__Problem to work on__. Everything from the line holding "amorphous SiO2 surface" to the end of the data must be reproduced exactly; include both boundary lines and nothing else.

__Provided data__.
::::::::

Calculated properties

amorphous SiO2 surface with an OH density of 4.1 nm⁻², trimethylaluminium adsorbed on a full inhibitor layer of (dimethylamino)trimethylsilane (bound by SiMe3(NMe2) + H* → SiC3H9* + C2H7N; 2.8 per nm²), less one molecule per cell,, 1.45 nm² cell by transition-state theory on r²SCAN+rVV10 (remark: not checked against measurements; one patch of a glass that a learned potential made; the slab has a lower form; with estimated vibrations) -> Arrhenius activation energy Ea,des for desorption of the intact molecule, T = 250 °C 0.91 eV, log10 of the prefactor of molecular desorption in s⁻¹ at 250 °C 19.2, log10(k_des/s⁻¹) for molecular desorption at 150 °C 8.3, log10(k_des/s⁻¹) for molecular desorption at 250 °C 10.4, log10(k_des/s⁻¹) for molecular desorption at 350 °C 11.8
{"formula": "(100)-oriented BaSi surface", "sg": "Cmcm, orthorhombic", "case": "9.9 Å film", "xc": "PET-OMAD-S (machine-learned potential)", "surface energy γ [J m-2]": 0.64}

::::::::

__Answer for the task__.
amorphous SiO2 surface with an OH density of 4.1 nm⁻², trimethylaluminium adsorbed on a full inhibitor layer of (dimethylamino)trimethylsilane (bound by SiMe3(NMe2) + H* → SiC3H9* + C2H7N; 2.8 per nm²), less one molecule per cell,, 1.45 nm² cell by transition-state theory on r²SCAN+rVV10 (remark: not checked against measurements; one patch of a glass that a learned potential made; the slab has a lower form; with estimated vibrations) -> Arrhenius activation energy Ea,des for desorption of the intact molecule, T = 250 °C 0.91 eV, log10 of the prefactor of molecular desorption in s⁻¹ at 250 °C 19.2, log10(k_des/s⁻¹) for molecular desorption at 150 °C 8.3, log10(k_des/s⁻¹) for molecular desorption at 250 °C 10.4, log10(k_des/s⁻¹) for molecular desorption at 350 °C 11.8
{"formula": "(100)-oriented BaSi surface", "sg": "Cmcm, orthorhombic", "case": "9.9 Å film", "xc": "PET-OMAD-S (machine-learned potential)", "surface energy γ [J m-2]": 0.64}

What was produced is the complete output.